- [EXERCISE OBJECTIVE] Of all the lines below, output only those starting at the one with "A: The work of separation is 0.35 J/m²." and ending at the one with "A: The surface energy is 0.1 J/m².", both ends included, exactly as written.

Collected data entries
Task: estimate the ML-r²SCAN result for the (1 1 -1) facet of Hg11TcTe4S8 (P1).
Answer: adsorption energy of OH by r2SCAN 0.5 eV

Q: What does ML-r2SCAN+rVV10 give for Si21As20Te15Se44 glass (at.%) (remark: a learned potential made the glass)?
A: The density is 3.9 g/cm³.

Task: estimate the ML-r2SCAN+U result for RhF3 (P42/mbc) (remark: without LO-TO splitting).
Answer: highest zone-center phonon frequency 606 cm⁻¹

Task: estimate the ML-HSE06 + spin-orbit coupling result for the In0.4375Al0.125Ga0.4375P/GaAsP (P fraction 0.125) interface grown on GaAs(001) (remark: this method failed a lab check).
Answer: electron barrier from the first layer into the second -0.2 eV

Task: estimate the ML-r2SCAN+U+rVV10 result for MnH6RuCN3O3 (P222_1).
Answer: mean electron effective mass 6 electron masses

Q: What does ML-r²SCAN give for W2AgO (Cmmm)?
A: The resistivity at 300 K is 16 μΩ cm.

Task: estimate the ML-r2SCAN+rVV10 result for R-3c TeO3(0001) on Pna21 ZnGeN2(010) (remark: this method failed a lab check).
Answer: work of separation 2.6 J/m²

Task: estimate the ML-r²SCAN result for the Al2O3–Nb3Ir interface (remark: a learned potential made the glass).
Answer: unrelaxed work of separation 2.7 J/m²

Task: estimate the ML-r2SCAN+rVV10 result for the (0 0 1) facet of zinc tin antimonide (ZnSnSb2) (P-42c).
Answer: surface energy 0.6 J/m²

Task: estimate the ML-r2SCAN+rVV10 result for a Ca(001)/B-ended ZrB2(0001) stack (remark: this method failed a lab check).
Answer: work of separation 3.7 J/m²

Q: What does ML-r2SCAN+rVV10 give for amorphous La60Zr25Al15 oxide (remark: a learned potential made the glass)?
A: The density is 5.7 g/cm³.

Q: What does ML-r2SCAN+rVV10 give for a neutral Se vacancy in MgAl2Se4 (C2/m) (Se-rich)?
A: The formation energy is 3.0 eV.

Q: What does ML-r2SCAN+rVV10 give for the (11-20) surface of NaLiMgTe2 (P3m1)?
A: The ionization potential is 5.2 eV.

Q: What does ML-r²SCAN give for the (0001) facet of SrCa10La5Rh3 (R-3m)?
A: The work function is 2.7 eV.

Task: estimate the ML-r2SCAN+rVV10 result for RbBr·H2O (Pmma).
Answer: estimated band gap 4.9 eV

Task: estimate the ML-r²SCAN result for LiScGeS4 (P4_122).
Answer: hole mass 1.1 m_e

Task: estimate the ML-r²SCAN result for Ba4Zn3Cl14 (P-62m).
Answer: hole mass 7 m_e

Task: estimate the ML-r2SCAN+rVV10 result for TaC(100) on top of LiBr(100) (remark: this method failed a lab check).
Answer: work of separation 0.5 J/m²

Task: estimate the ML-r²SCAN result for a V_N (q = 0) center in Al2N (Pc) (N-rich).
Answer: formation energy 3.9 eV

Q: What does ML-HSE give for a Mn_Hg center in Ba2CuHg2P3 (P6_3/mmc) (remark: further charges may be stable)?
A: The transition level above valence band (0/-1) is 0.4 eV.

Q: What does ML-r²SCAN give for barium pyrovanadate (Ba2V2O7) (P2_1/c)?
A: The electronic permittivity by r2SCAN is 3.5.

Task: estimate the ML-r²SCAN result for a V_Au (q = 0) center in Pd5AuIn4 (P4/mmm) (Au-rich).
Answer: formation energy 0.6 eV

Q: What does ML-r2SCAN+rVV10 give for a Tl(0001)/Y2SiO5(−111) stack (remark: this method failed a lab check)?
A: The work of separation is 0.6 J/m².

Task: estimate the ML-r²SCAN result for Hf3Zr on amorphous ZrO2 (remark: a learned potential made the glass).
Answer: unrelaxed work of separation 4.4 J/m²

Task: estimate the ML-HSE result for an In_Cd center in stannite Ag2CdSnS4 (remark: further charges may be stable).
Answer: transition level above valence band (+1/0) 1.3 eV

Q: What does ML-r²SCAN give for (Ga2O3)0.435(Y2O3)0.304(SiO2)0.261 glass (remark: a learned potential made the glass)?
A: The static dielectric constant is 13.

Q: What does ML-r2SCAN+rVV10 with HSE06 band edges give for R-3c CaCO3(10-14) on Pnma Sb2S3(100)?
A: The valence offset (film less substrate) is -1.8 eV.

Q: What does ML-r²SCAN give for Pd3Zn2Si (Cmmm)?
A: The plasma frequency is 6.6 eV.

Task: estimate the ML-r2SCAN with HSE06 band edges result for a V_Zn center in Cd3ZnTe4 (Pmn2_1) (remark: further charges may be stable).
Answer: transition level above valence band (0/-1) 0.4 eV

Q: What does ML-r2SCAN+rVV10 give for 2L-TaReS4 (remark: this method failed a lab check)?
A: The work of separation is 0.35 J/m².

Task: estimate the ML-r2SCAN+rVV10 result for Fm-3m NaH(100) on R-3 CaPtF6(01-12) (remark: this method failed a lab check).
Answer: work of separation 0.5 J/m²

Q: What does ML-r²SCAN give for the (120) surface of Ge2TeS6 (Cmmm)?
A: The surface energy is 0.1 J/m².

---

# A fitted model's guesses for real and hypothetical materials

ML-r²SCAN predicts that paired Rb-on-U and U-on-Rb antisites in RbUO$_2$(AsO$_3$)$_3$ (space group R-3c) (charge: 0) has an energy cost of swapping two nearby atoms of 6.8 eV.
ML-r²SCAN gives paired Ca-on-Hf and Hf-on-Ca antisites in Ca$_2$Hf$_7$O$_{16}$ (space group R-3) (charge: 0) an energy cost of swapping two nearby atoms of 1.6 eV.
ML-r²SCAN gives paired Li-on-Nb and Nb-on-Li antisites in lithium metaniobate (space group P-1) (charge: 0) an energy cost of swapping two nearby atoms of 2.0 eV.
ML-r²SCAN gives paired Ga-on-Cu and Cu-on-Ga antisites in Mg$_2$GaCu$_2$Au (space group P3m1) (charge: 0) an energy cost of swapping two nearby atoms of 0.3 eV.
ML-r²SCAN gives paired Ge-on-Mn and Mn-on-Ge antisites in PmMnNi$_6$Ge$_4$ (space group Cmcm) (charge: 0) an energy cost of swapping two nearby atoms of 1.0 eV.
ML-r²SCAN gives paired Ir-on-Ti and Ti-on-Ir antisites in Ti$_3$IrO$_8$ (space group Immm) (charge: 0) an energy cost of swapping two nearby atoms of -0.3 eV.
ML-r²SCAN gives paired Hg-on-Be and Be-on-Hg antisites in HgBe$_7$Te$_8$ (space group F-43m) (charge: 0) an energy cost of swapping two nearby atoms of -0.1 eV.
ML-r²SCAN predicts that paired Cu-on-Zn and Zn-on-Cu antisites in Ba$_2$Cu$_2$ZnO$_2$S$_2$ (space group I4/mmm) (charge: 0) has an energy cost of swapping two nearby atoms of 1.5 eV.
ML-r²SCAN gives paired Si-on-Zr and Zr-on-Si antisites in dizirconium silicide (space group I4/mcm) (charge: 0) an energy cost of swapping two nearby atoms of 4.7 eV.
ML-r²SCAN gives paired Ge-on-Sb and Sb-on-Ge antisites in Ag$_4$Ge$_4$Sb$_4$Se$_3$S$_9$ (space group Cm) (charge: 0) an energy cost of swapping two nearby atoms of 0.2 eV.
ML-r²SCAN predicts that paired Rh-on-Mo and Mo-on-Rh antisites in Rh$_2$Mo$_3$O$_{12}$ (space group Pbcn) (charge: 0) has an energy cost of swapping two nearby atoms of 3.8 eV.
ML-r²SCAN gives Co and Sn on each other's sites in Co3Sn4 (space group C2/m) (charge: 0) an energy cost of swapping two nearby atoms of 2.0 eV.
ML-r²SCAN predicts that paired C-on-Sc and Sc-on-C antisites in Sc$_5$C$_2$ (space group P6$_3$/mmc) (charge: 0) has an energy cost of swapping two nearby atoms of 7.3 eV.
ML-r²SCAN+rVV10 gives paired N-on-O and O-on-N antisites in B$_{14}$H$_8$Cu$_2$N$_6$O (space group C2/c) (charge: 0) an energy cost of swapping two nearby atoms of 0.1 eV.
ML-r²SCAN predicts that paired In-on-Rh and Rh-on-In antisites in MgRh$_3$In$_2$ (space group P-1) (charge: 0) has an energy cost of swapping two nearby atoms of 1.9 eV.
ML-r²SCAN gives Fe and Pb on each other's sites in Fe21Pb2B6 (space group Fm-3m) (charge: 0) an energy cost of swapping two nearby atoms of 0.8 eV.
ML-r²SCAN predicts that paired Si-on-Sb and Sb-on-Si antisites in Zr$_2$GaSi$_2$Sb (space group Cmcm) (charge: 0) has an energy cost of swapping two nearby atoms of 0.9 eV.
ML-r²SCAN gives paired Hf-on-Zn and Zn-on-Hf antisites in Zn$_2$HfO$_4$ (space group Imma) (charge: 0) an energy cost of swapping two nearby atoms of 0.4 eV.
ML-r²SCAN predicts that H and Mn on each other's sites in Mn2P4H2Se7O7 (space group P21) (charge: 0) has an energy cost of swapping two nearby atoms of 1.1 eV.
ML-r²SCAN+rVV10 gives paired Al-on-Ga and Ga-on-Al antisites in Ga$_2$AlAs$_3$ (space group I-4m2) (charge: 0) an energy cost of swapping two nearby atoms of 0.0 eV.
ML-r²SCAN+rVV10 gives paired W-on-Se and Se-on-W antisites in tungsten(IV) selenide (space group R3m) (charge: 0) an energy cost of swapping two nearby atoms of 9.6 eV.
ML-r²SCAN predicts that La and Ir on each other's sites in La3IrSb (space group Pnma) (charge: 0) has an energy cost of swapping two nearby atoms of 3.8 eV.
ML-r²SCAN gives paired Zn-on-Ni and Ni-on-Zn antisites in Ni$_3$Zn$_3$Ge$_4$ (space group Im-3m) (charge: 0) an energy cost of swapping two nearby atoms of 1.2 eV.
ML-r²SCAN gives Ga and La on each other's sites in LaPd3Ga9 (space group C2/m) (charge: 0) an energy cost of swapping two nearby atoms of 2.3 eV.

- [SOLUTION TO THIS PROBLEM]
A: The work of separation is 0.35 J/m².

Task: estimate the ML-r2SCAN+rVV10 result for Fm-3m NaH(100) on R-3 CaPtF6(01-12) (remark: this method failed a lab check).
Answer: work of separation 0.5 J/m²

Q: What does ML-r²SCAN give for the (120) surface of Ge2TeS6 (Cmmm)?
A: The surface energy is 0.1 J/m².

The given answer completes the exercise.